- [Your goal]: Beneath this instruction is a listing. Transcribe from it only the stretch from the line with "2b) -1.36 MHz" through the line with "the reaction MoO2Cl2*", both end lines included, exactly as written.
■ ■ ■ ■
Simulation summary

formula  space group  case  method  remark  result
amorphous phase of In-Ga-Zn-O with 2:1:2 cation stoichiometry  -  In atom (bonded to 6 O; 2.80 Å from the defect) at interstitial H (charge -1; as a hydroxyl; nearest metals Zn at 2.4 Å, Ga at 2.5 Å, Ga at 2.6 Å, In at 2.8 Å and Ga at 2.8 Å)  HSE06 on r²SCAN geometries  such values missed their lab check, which had only other elements; a learned potential made the glass; the structure isn't a minimum in HSE06; it may ionize in a larger cell; metals trap two of the electrons, and in HSE06 such forms are almost never as stable as charge +1; includes a lasting rearrangement of the glass  ¹¹⁵In NQCC (C_Q) 195 MHz
ZnGaInO₄  #10  vacancy–aluminum complex (V_{Zn}–Al_{Zn}), Ga and Zn ordered in rows, charge 0, spin 1/2, about C1 symmetry, nucleus: Ga with 5 O at 1.87 to 2.17 Å, 1.9 Å from the atom with the most spin  r²SCAN on HSE06 geometries  this charge is never the stable one; the isotropic part lacks core polarization; in a test radical the isotropic part was over 25% off the all-electron value  gallium-69 contact hyperfine constant -99.5 MHz; b(⁶⁹Ga) (axial hf term, A∥ = a + 2b) -1.36 MHz
the reaction MoO2Cl2* + Si* → MoO2Cl* + SiCl* on Mo(111)  -  -  rev-vdW-DF2  -  r(Mo···Cl) of the scissile bond in the transition structure 3.12 Å; Cl-Si bond length in the transition state (forming bond) 2.69 Å; abs(ν_imag) at the TS, rigid slab 68 cm⁻¹; Bader charge on the adsorbate in the transition state (net) -2.31 e; zero-point energy correction to the forward activation energy -0.01 eV
Ru(acac) adsorbed on Ru(10-15)  -  acac: acetylacetonate  rev-vdW-DF2  -  minimum Ru(ads)-Ru(surf) bond distance 2.49 Å; d_min(O–Ru), adsorbate O to surface Ru 1.96 Å; d_min(C–Ru), adsorbate C to surface Ru 2.24 Å; length of the longest C-C bond within the adsorbed species 1.51 Å; adsorbate Ru–O bond length 2.12 Å; length of the longest C-O bond within the adsorbed species 1.35 Å
oxygen vacancy near the a-SiO₂/a-InGaZnO₄ interface  -  2.2 Å deep in a-InGaZnO₄, measured from interface 1  TASK  one site in one model; shallow levels aren't counted; a lower structure may be missing  stable defect charge at E_F − E_V = 0, with E_V that of a-InGaZnO₄ 2 e; charge state of lowest formation energy at the conduction band minimum of amorphous InGaZnO₄ 0.00 e
gaseous BF3(NCMe)  -  name: (acetonitrile)trifluoroboron  ωB97M-V//ωB97X-D3(BJ)  not checked against measurements  adiabatic IE to a weakly bound cationic complex of fragments 11.91 eV; adiabatic electron affinity EA_ad 0.66 eV; vertical electron detachment energy of the anion 2.51 eV
W(110) surface covered by half a monolayer of oxygen on triply coordinated sites in a (2×1) pattern  -  reaction SiMe3(NMe2) → SiMe3* + NMe2* (SiMe3(NMe2) = (dimethylamino)trimethylsilane), cell footprint 1.13 nm², gas pressure set to 10 Pa  transition-state theory on optB88-vdW//r²SCAN+rVV10  r2SCAN+rVV10 missed its lab check on sticking probabilities; with estimated vibrations  log10 of the surface reaction rate constant relative to the adsorbed state, k in s⁻¹, T = 250 °C 3.3
(101) face of alpha-cristobalite SiO₂ carrying 4.9 hydroxyls per square nanometre as single silanols  -  Al atom (in C2H8AlHfO3; bonded to 2 O and 2 C) of the adsorbed product of the step Hf-O-H* + AlMe3 → Hf-O-AlMe2* + CH4 (earlier: HfCl4 binds at O-H and loses Cl as HCl, then H2O replaces the grafted group's Cl with OH, releasing HCl (three times)), surface coverage 0.61 nm⁻²  PBEsol ΔSCF on r²SCAN+rVV10 geometries  its lab check passed, but had no case like this; its calibration, in a metal, may not carry over; the product may have lower forms  aluminum 2p3/2 ionisation energy referred to the adsorbate-free surface's vacuum level after calibration against a single measured line 78.74 eV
■ ■ ■ ■
- [Written answer]:
ZnGaInO₄  #10  vacancy–aluminum complex (V_{Zn}–Al_{Zn}), Ga and Zn ordered in rows, charge 0, spin 1/2, about C1 symmetry, nucleus: Ga with 5 O at 1.87 to 2.17 Å, 1.9 Å from the atom with the most spin  r²SCAN on HSE06 geometries  this charge is never the stable one; the isotropic part lacks core polarization; in a test radical the isotropic part was over 25% off the all-electron value  gallium-69 contact hyperfine constant -99.5 MHz; b(⁶⁹Ga) (axial hf term, A∥ = a + 2b) -1.36 MHz
the reaction MoO2Cl2* + Si* → MoO2Cl* + SiCl* on Mo(111)  -  -  rev-vdW-DF2  -  r(Mo···Cl) of the scissile bond in the transition structure 3.12 Å; Cl-Si bond length in the transition state (forming bond) 2.69 Å; abs(ν_imag) at the TS, rigid slab 68 cm⁻¹; Bader charge on the adsorbate in the transition state (net) -2.31 e; zero-point energy correction to the forward activation energy -0.01 eV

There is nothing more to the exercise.